● Task
Copy the first line of the material below and every later line through the line containing "Pt; Fm-3m; dilute", without any other output.

● Records to process
Compound; Symmetry; Case; Functional; Remark; Result
La3SnSe; Pm-3m; -; ML-PBEsol+SOC; -; electron-phonon resistivity at 300 K 47 μΩ cm
non-crystalline Si–As–Se (13 at.% Si, 36 at.% As and 51 at.% Se); -; -; an ML model of a learned potential; -; density 3.8 g/cm^3
Cr1 Pd3 Ru4 Ti4; Pm, No. 6; -; ML-r²SCAN; -; E_form -0.5 eV atom⁻¹
TaIr on InP(001); -; -; ML-r2SCAN with HSE06 band edges; this method failed a lab check; Schottky barrier height for electrons 0.3 eV
Pd(111) on NiGe(210) (MnP structure); -; -; ML-r2SCAN+rVV10; this method failed a lab check; ideal work of separation (W_sep) 3.2 J/m²
HfO2(10-1) (P2_1/c) on top of CuGaTe2(110) (I-42d); -; -; ML-r2SCAN+rVV10; this method failed a lab check; separation work 0.7 J/m²
Pt; Fm-3m; dilute Fe solute; ML-r²SCAN; -; heat of solution ΔH_sol from the pure element -1.4 eV
CdS0.4375Se0.5625/InAs0.8125Sb0.1875 on GaSb(001); -; -; ML-HSE06+SOC; this method failed a lab check; band offset VBM(CdS0.4375Se0.5625) − VBM(InAs0.8125Sb0.1875) -1.1 eV
C2 Co1 Y1; P4_1, No. 76; -; ML-r²SCAN; -; Drude plasma frequency 0.6 eV
Sr3P2F4; P2/c; -; ML-r²SCAN; -; K_0 55 GPa
non-crystalline magnesium niobium oxide (Nb/(Mg+Nb) = 0.09); -; -; ML-r2SCAN+rVV10; a learned potential made the glass; elastic modulus 123 GPa
C22 Co1 F24 N4 O8; P-1, No. 2; -; ML-r2SCAN+rVV10; -; effective hole mass 24 mₑ
B1 Fe1 H2 Mn1 O7 Sb1; C2/m, No. 12; -; ML-r2SCAN+rVV10; -; shear modulus 55 GPa
Sn(110) (I4_1/amd) on top of SrZnO2(101) (Pnma); -; -; ML-r2SCAN+rVV10; this method failed a lab check; separation work 0.8 J/m²
Ge/Si0.71875Ge0.28125 on Si(001); -; -; ML-HSE06+SOC; this method failed a lab check; band offset CBM(Si0.71875Ge0.28125) − CBM(Ge) -0.3 eV
Cl6 Na1 Rb1 Zr1; P-31c, No. 163; -; ML-r2SCAN+rVV10; -; estimated bandgap 4.3 eV
Cd in the Pd matrix (T = 450 K); -; -; ML-r²SCAN; -; free energy of solute segregation to grain boundaries -0.2 eV
Sr2N2O7 gate dielectric on InGaP2; -; -; ML-r2SCAN with hybrid band edges; "a learned potential made the glass; this method failed a lab check"; band offset CBM(Sr2N2O7) − CBM(InGaP2) 1.7 eV
HfO(NO3)2; C2/c; -; ML-r2SCAN+rVV10; -; E_form -1.3 eV atom⁻¹
Ag3Sn contact on AlGaN2(000-1); -; -; ML-r2SCAN with HSE06 band edges; this method failed a lab check; Schottky barrier height for electrons 2.8 eV
Fm-3m PbF2(110) on P42/mnm TiO2(100); -; -; ML-r2SCAN+rVV10 with HSE06 band edges; -; band offset VBM(PbF2) − VBM(TiO2) -0.3 eV
non-crystalline SiTiSrAlOx (Si:Ti:Sr:Al = 44:25:23:8); -; -; an ML model of a learned potential; -; density 3.3 g/cm^3
potassium orthostannate (K4SnO4); P-1, No. 2; In_Sn center, growth conditions most conducive to defect formation; ML-r2SCAN with HSE06 band edges; further charges may be stable; formation energy ΔE_f with the Fermi level at the center of the bandgap 0.3 eV
VCu2Ag; Fm-3m; (211) surface; ML-r²SCAN; -; work function φ 4.2 eV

Crystal; Space group; Functional; Hole mass [m_e]
Br2SSr2; P-3m1, no. 164; ML-r2SCAN+rVV10; 1.76
GeO7Si2Ti; Fd-3m, no. 227; ML-r2SCAN+U; 2.34
C20H16N2O; P-1, no. 2; ML-r2SCAN+rVV10; 8.8
indium fluoride; P6122, no. 178; ML-r2SCAN+rVV10; 6.7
{"compound": "Ag₂CaGeS₄", "space_group": "I222, orthorhombic", "system": "(100) surface", "method": "ML-r2SCAN+rVV10", "ionization potential [eV]": 5.52}
{"compound": "AuRbS₂SeU", "space_group": "Cmcm, orthorhombic", "system": "(010) surface", "method": "ML-r2SCAN+rVV10", "ionization potential [eV]": 2.38}
{"compound": "F₂Ni", "space_group": "P4₂/mnm, tetragonal", "system": "(110) surface", "method": "ML-r²SCAN", "ionization potential [eV]": 7.31}
{"compound": "K2TlNpS4", "space_group": "P2/m", "system": "(001) surface", "method": "ML-r2SCAN+rVV10", "ionization potential [eV]": 3.57}
{"compound": "Np2Ta2Mo4WSO28", "space_group": "I-4", "system": "(100) surface", "method": "ML-r²SCAN", "ionization potential [eV]": 7.53}
{"compound": "K₂MoO₄", "space_group": "C2/m, monoclinic", "system": "(405̄) surface", "method": "ML-r²SCAN", "ionization potential [eV]": 6.36}
{"compound": "MgMnSe₄Sn₂", "space_group": "I4̄2m, tetragonal", "system": "(001) surface", "method": "ML-r2SCAN+rVV10", "ionization potential [eV]": 4.91}
{"compound": "C₁₃H₁₄Co", "space_group": "Pc, monoclinic", "system": "(010) surface", "method": "ML-r2SCAN+rVV10", "ionization potential [eV]": 3.77}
* Ti₅Cu₃La₂ in Ibam, No. 72: ML-DFT-r2SCAN bulk modulus 81 GPa
* Zn₃NpP₃ in P6₃/mmc, No. 194: ML-DFT-PBEsol bulk modulus 87 GPa
* Bi₂Ga₂CdY₂Li in P4̄m2, No. 115: ML-r2SCAN+rVV10 bulk modulus 57 GPa
* Ba3CdNb2O9 in R3: ML-DFT-r2SCAN bulk modulus 118 GPa
* SnGaMn₂Pa in I4mm, No. 107: ML-DFT-r2SCAN bulk modulus 82 GPa
* Ni₂Cu₅Cr₃Ba₅Ge₈ in Amm2, No. 38: ML-DFT-r2SCAN bulk modulus 61 GPa
* GaInCoO₄ in Imma, No. 74: ML-r2SCAN+U bulk modulus 180 GPa
* Hf3Sc3Ni2N2 in Cm: ML-DFT-r2SCAN bulk modulus 143 GPa
* Zr₉Zn₉Sb₂Pd₁₃ in P4/mmm, No. 123: ML-DFT-r2SCAN bulk modulus 139 GPa
* V₄SnTe₄Se₄ in F4̄3m, No. 216: ML-DFT-r2SCAN bulk modulus 44 GPa
* HgCd2S3 in Imm2: ML-DFT-r2SCAN bulk modulus 60 GPa
* ReCa₂C₂ in Pnma, No. 62: ML-DFT-r2SCAN bulk modulus 76 GPa
* TiNiGaAlO6 in P3m1: ML-DFT-r2SCAN bulk modulus 210 GPa
* LaAg6F12 in R-3: ML-DFT-r2SCAN bulk modulus 63 GPa
* SnZrAl in I4/mmm, No. 139: ML-DFT-PBEsol bulk modulus 96 GPa
* CuC₄ONAu₇Br in I4̄, No. 82: ML-r2SCAN+rVV10 bulk modulus 73 GPa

Estimates, from a fitted model

compound | ML-estimated bulk modulus [GPa]
DyGd6In3S15: 80
ZrI1.6F0.4: 29.5
NaOs2.8Fe1.2Sb12: 101
FeSe0.5S0.5: 40.6
O6PdTi2: 201
Ge2S6Ta (Amm2): 24.6
ordered Sr3Sb1.8P0.2: 35.3
HFeSi2O6: 76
A fitted model's guesses for real and hypothetical materials.

[ML-r2SCAN meta-GGA] Hf5SnW2C (space group No. 5): bulk modulus B = 162 GPa
[ML-r2SCAN+rVV10] K2CaBi2 (space group No. 166): bulk modulus B = 18 GPa
[ML-r2SCAN meta-GGA] CaUAuSe3 (space group No. 11): bulk modulus B = 48 GPa
[ML-r2SCAN meta-GGA] Mg3Pt2In (space group No. 227): bulk modulus B = 98 GPa
[ML-r2SCAN meta-GGA] La4Al10Pd11Ru12Au3 (space group No. 123): bulk modulus B = 151 GPa
[ML-r2SCAN meta-GGA] Hf3Zn4TeSe9S3 (space group No. 2): bulk modulus B = 33 GPa
[ML-r2SCAN meta-GGA] Lu2ScGa3O9 (space group No. 166): bulk modulus B = 194 GPa
[ML-r2SCAN meta-GGA] Y3Cu10Ni5 (space group No. 111): bulk modulus B = 134 GPa
[ML-r2SCAN meta-GGA] Rb2Sn(PO4)2 (space group P-1): bulk modulus B = 42 GPa
[ML-r2SCAN+rVV10] ZrRhSb (space group No. 216): bulk modulus B = 153 GPa
[ML-r2SCAN+U+rVV10] Ba3Mn2O7 (space group No. 36): bulk modulus B = 110 GPa
[ML-r2SCAN meta-GGA] Ag5LaSe4 (space group C2/m): bulk modulus B = 52 GPa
| Crystal | Space group | Functional | Below-bandgap Fresnel reflectance |
|---|---|---|---|
| CdGe2MgP4 | I-4, #82 | ML-hybrid DFT (HSE06) | 0.249 |
| Ca2LuWO6 | C2/m | ML-hybrid DFT (HSE06) | 0.121 |
| Li6O7V2 | P-1, #2 | ML-hybrid DFT (HSE06) | 0.104 |
| Sr10La6Mg3Bi3As3P8 | Cm | ML-r2SCAN and r2SCAN+rVV10 | 0.260 |
| Cu2S4SiZn | I-42d, #122 | ML-DFT (r2SCAN) | 0.198 |
| BiO5Ti2 | Pbam, #55 | ML-hybrid DFT (HSE06) | 0.193 |
| Ge2NiO36Sr18Ti6 | Fmmm, #69 | ML-hybrid DFT (HSE06) | 0.124 |
| GaYO3 | R32 | ML-DFT (r2SCAN) | 0.110 |
| O5Rb4Te | P-1, #2 | ML-DFT (r2SCAN) | 0.0661 |
| C8H14Cl2N10 | Pm | ML-r2SCAN and r2SCAN+rVV10 | 0.0641 |
| Ge2O7V2 | P1, #1 | ML-r2SCAN and HSE06 | 0.102 |
| Bi5Lu3O12 | I-43m, #217 | ML-hybrid DFT (HSE06) | 0.135 |
| MnCoF5 | C2/c | ML-r2SCAN+U and HSE06 | 0.0583 |
| F3O2Pd2 | I-4, #82 | ML-r2SCAN+U and HSE06 | 0.243 |
| CaMoO4 | Cmcm, #63 | ML-DFT (r2SCAN) | 0.076 |
| Ni6TiO8 | Fm-3m | ML-r2SCAN+U and HSE06 | 0.137 |
| AgLuTe2 | P-42_1m, #113 | ML-r2SCAN and r2SCAN+rVV10 | 0.272 |
| F3OZn2 | Amm2, #38 | ML-hybrid DFT (HSE06) | 0.0485 |
| AlHfO6Sb | P4_2nm, #102 | ML-hybrid DFT (HSE06) | 0.103 |
| Ba2Cl3Li6O6V | C2/m, #12 | ML-hybrid DFT (HSE06) | 0.069 |
| PY | F-43m, #216 | ML-hybrid DFT (HSE06) | 0.182 |
| Ag3LaO8P2 | C2/m, #12 | ML-hybrid DFT (HSE06) | 0.087 |
| YBr3 | C2/m | ML-r2SCAN+U+rVV10 and HSE06 | 0.081 |
| CsDyS2 | R-3m, #166 | ML-r2SCAN and r2SCAN+rVV10 | 0.135 |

Output of a DFT surrogate for real and hypothetical materials:

Al₂CdCl₈ (I4₁/acd, no. 142) by ML-r2SCAN+rVV10 => Debye-averaged speed of sound 1.76 km s⁻¹
Cu₄PdSr₂Ge₃ (P4̄m2, no. 115) by ML-r2SCAN => Debye-averaged speed of sound 2.39 km s⁻¹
## Hg₀.₆₈₇₅Cd₀.₀₆₂₅Mg₀.₂₅S₀.₆₈₇₅Te₀.₃₁₂₅–ZnSe₁₋ₓTeₓ (x = 0.6875) heterointerface, strained to Zn₀.₈₁₂₅Mg₀.₁₈₇₅Te (001)
ML-HSE06 with spin–orbit coupling results
remark: this method failed a lab check
band offset VBM(Hg₀.₆₈₇₅Cd₀.₀₆₂₅Mg₀.₂₅S₀.₆₈₇₅Te₀.₃₁₂₅) − VBM(ZnSe₀.₃₁₂₅Te₀.₆₈₇₅): -0.27 eV

## amorphous SiO2/HfO2 with an oxide layer of 50% Ca and 50% V
ML-r2SCAN meta-GGA results
remark: a learned potential made the glass; this method failed a lab check; the HfO2 is largely crystalline
Vth shift: -0.462 V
| crystal | space group | method | shear modulus μ [GPa] |
|---|---|---|---|
| FeGe2TaO8 | Immm | ML-r²SCAN+U | 128 |
| La4In3SnAs5 | I-42d | ML-r²SCAN+rVV10 | 33.8 |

Within ML-GGA-PBEsol, HfNi3P2(201) surface (C2/m) is found to have a surface energy γ of 1.94 J m⁻².

Gd3Si5 on CdZnTe2(110) was studied in ML-r²SCAN, where its interfacial energy σ equals -0.05 J m⁻².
compound & space group & system & method & remark & result \\
\hline
IrLiAsSi & P6$_3$mc & (10$\bar{1}$2)-oriented surface & ML-r2SCAN meta-GGA & - & surface energy 0.93 J/m2 \\
YScB$_2$O$_6$ & R$\bar{3}$ & - & ML-r2SCAN meta-GGA & - & hole mass 2.07 m_e \\
Cs$_2$PbGe$_2$O$_6$ & R$\bar{3}$m & - & ML-r2SCAN meta-GGA & - & formation energy -1.81 eV/atom \\
Ti-Pd-Zn compound Ti$_2$PdZn$_3$ & Fmmm & - & ML-r2SCAN meta-GGA & - & estimated band gap 0.00 eV \\
PbHfO$_3$/K$_{0.5}$Na$_{0.5}$SbO$_3$ heterostructure (substrate: AgNbO$_3$(001)) & - & - & an ML model of a dielectric-dependent hybrid with spin–orbit coupling & this method failed a lab check & hole barrier from the first layer into the second 1.46 eV \\
ZnInON & Pca21 & - & ML-r2SCAN meta-GGA & without LO-TO splitting & highest zone-center phonon 608 cm-1 \\
hafnium scandium oxide (HfScO$_4$) & P2/c & (111)-oriented surface & an ML model of the study of adsorption in HSE06 (starting from r2SCAN's structures) & - & adsorption energy of H by HSE06 -2.07 eV \\
Sr2CaFe2Cu9Si & C2/m & neutral Fe vacancy, Fe-rich & ML-r2SCAN meta-GGA & - & formation energy 0.66 eV \\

compound & symmetry & system & functional & remark & result \\
\hline
Fe(110)/Y-terminated aluminium diboride-type YB2(11−21) interface & - & - & ML-r2SCAN+rVV10 & this method failed a lab check & work of separation 2.9 J/m2 \\
amorphous Fe54B39W7 & - & - & ML-DFT-r2SCAN & a learned potential made the glass; the modulus is about 15% above a fully relaxed glass's & Young's modulus of elasticity 228 GPa \\
MgZr5As2 & Immm, no. 71 & (001)-oriented surface & ML-DFT-r2SCAN & - & WF 3.5 eV \\
Mg2Cu2Si & R-3, no. 148 & - & ML-DFT-r2SCAN & - & predicted band gap 0.0 eV \\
Compound  Symmetry  System  Functional  Remark  Transition level above valence band (+1/0) [eV]
Na₃Y₄Zr₃Cu₃Se₁₅  No. 1  Se-on-Na antisite  ML-HSE06  further charges may be stable  0.64
cadmium sulfide  No. 186  substitutional vanadium on the Cd site  ML-HSE06  further charges may be stable  1.73
scheelite-type calcium selenate  -  O self-interstitial  ML-r2SCAN with HSE06 band edges  further charges may be stable  1.83
GeSiN2  Pna21  interstitial Si  ML-r2SCAN with HSE06 band edges  further charges may be stable  1.89
CaY₂F₈  No. 12  vacancy on the F sublattice  ML-DD-RSH-CAM  further charges may be stable  8.97
lanthanum yttrium oxide  No. 62  substitutional Cl on the O site  ML-r2SCAN with HSE06 band edges  further charges may be stable  5.21
Mg3CdS4  Pmn21  S on Mg's site  ML-r2SCAN+rVV10 with HSE06 band edges  further charges may be stable  1.09
NbS₂Cl₂  No. 2  vacancy on the Cl sublattice  ML-HSE06  further charges may be stable  1.01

Estimates, from a fitted model

ML-estimated linear thermal expansion coefficient [10⁻⁶/K]:
Pnma BeGa2O4 7.8
SrCr2S4 10.8
RbYb(MoO4)2 11.7
Fm-3c SmS1.95Be11.05 8.8
Be3Ga2Ge6O18 1.1
V0.7Mo0.3 7.7
Ba2LuNbO6 7.5
RbYbW2S8 16.3
In5Si2Ag5Te8S6 10.1
NaH2Cl3 38.2
LaBi2.4Pb0.6 16.0
SrBe13 9.8
TlAgS2 7.5
cobalt(III) chloride 24.2
P8S7.695Te0.405 22.9
arsenic trifluoride 36.2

Estimates, from a fitted model

For each compound: ML-estimated band gap [electronvolts]; ML-estimated thermal conductivity [W/(m K)]; ML-estimated static dielectric constant ε_s; ML-estimated modulus of rigidity [GPa]; ML-estimated Debye temperature Θ_D [K]
Hg3S0.25AsISe3.75 is 2.1, 0.300, 20.8, 12.1, 130
Ca2InPO6 is 4.8, 2.76, 13.4, 68, 540
Mg2AgGaSe4 is 2.4, 1.18, 7.9, 17.2, 230
Eu0.75Sr0.25Te is 2.1, 1.87, 11.7, 22.2, 180
CsNbSe2O9 is 3.6, 1.62, 13.3, 18.2, 250
ScBiSe3 is 0.60, 1.04, 38.8, 22.2, 200
Ag0.23K0.77SbS2 is 1.9, 0.76, 20.4, 11.0, 190
Cu0.01Sb2SeOS is 1.5, 0.87, 56, 17.1, 200
SbRuS4 is 1.1, 5.0, 27.6, 32.7, 280
Gd(AlS2)3 is 2.9, 1.39, 13.2, 29.7, 350
NaSb(AsS3)2 is 2.0, 0.84, 21.2, 11.6, 200
K8PtO6 is 1.7, 1.58, 8.2, 17.4, 280
Sr1.3Ba0.7LiOsO6 is 0.66, 1.72, 19.0, 40.2, 340
Cs2ZrCuSe4 is 1.9, 0.68, 9.3, 10.9, 150
La8Zn2S6Br7N3 is 3.1, 1.19, 14.2, 23.8, 220
Rb0.98Na0.02FeSiO4 [Ima2, No. 46] is 3.0, 2.93, 7.7, 26.0, 370
Cd2HfTe2S2 is 1.3, 0.76, 18.5, 17.1, 180
GdAgO2 is 3.6, 4.71, 10.9, 31.1, 260
ZnSiTl2Se4 [I-42m, No. 121] is 1.7, 0.53, 22.4, 13.8, 160
Eu0.82Sr0.18MnO3 [Pnma, No. 62] is 1.3, 2.40, 22.6, 81, 460
AgSn0.8ScGe0.2S4 is 1.6, 1.04, 15.9, 23.7, 260
KNSr is 1.1, 2.49, 14.0, 17.3, 260
Ag0.8Cu0.2SbTe2 is 0.43, 3.81, 58, 18.5, 170
Bi1.95Al0.05O3 is 3.0, 1.10, 42.7, 29.1, 230
RbAu0.3Cu0.7I3 is 1.0, 0.499, 9.8, 6.4, 110
CdInAlO3S is 3.1, 3.85, 9.5, 38.2, 350
LiIn3P2S10 is 2.9, 1.23, 10.3, 16.0, 240
RbVAg0.1Cu1.9S4 is 1.4, 1.24, 8.1, 15.1, 240
PSb3In4 is 0.27, 4.69, 16.3, 24.3, 220
As0.97P0.03 is 0.69, 6.3, 21.1, 24.7, 250
Bi4Ti3S12 is 0.9, 0.84, 88, 22.1, 230
SrAl4Cu2Hg3S12 is 2.1, 0.64, 11.8, 22.3, 250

# Neural-network predictions for known or invented materials

Compound & Symmetry & Case & Theory & Result \\
\hline
Sr2HoSbO6 & P21/c & (10-1) surface & an ML model of the study of adsorption in HSE06+D4 (starting from r²SCAN's structures) & adsorption energy of H by HSE06+D4 -0.80 eV \\
Li$_{2}$Hf$_{3}$ScTiN$_{6}$ & Pm, No. 6 & - & ML-r2SCAN & shear modulus 157 GPa \\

Estimates, from a fitted model

Columns: ML-estimated highest Γ-point phonon frequency [cm⁻¹]; ML-estimated Debye characteristic temperature [K]
KCuN2: 1600, 270
Nb0.31Fe0.69PbO3: 710, 310
GaAs0.45P0.55: 370, 390
Bi2CuS4: 310, 190
SmCa7O12: 730, 480
Rb2Ag3PbCl9: 270, 140
V3Pb5BrO12: 940, 230
Ni0.94Fe0.06Se: 240, 290
Y5Ge0.3Sb2.7: 210, 270
K3Rb8Dy3Zn2F24: 500, 280
Mn2.6Fe0.4O4: 670, 480
Ti3V2N4: 620, 730
Sr3CrO6: 860, 340
CrFe3O6: 690, 590
ZnSb0.94As0.06: 210, 250
Cs2WO1.09Cl4.91: 760, 130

● Result below
Compound; Symmetry; Case; Functional; Remark; Result
La3SnSe; Pm-3m; -; ML-PBEsol+SOC; -; electron-phonon resistivity at 300 K 47 μΩ cm
non-crystalline Si–As–Se (13 at.% Si, 36 at.% As and 51 at.% Se); -; -; an ML model of a learned potential; -; density 3.8 g/cm^3
Cr1 Pd3 Ru4 Ti4; Pm, No. 6; -; ML-r²SCAN; -; E_form -0.5 eV atom⁻¹
TaIr on InP(001); -; -; ML-r2SCAN with HSE06 band edges; this method failed a lab check; Schottky barrier height for electrons 0.3 eV
Pd(111) on NiGe(210) (MnP structure); -; -; ML-r2SCAN+rVV10; this method failed a lab check; ideal work of separation (W_sep) 3.2 J/m²
HfO2(10-1) (P2_1/c) on top of CuGaTe2(110) (I-42d); -; -; ML-r2SCAN+rVV10; this method failed a lab check; separation work 0.7 J/m²
Pt; Fm-3m; dilute Fe solute; ML-r²SCAN; -; heat of solution ΔH_sol from the pure element -1.4 eV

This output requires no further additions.